What to produce:
Reproduce all of the material, keeping each line intact.

Source data:
>>>

Compound  System  Method  Remark  Result
tetragonal PbTiO$_3$  $\mathrm{Cr_{i}}$  HSE06 hybrid DFT  a lower state may be missing; a less sure level; less sure for a partly filled d or f shell; a charge may not be stable; an unsure finite-size correction; the host's gap is unsure; this method missed its lab check  transition level ε(3+/6+) measured from the VBM 0.19 eV; transition level ε(3+/6+) measured down from the CBM 2.96 eV
Sb adatom defect on a suspended 1T-ZrSe$_2$ monolayer  -  HSE06 hybrid DFT  such values missed their lab check  transition level ε(+/2+) measured from the VBM 0.23 eV; transition level ε(+/2+) measured down from the CBM 0.98 eV; absolute (+2/+1) transition level (vacuum level = 0) -5.95 eV; transition level ε(0/+) measured from the VBM 0.94 eV; donor ionization energy (0/+) 0.27 eV; absolute (+1/0) transition level (vacuum level = 0) -5.24 eV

<<<

Result of this task:
Compound  System  Method  Remark  Result
tetragonal PbTiO$_3$  $\mathrm{Cr_{i}}$  HSE06 hybrid DFT  a lower state may be missing; a less sure level; less sure for a partly filled d or f shell; a charge may not be stable; an unsure finite-size correction; the host's gap is unsure; this method missed its lab check  transition level ε(3+/6+) measured from the VBM 0.19 eV; transition level ε(3+/6+) measured down from the CBM 2.96 eV
Sb adatom defect on a suspended 1T-ZrSe$_2$ monolayer  -  HSE06 hybrid DFT  such values missed their lab check  transition level ε(+/2+) measured from the VBM 0.23 eV; transition level ε(+/2+) measured down from the CBM 0.98 eV; absolute (+2/+1) transition level (vacuum level = 0) -5.95 eV; transition level ε(0/+) measured from the VBM 0.94 eV; donor ionization energy (0/+) 0.27 eV; absolute (+1/0) transition level (vacuum level = 0) -5.24 eV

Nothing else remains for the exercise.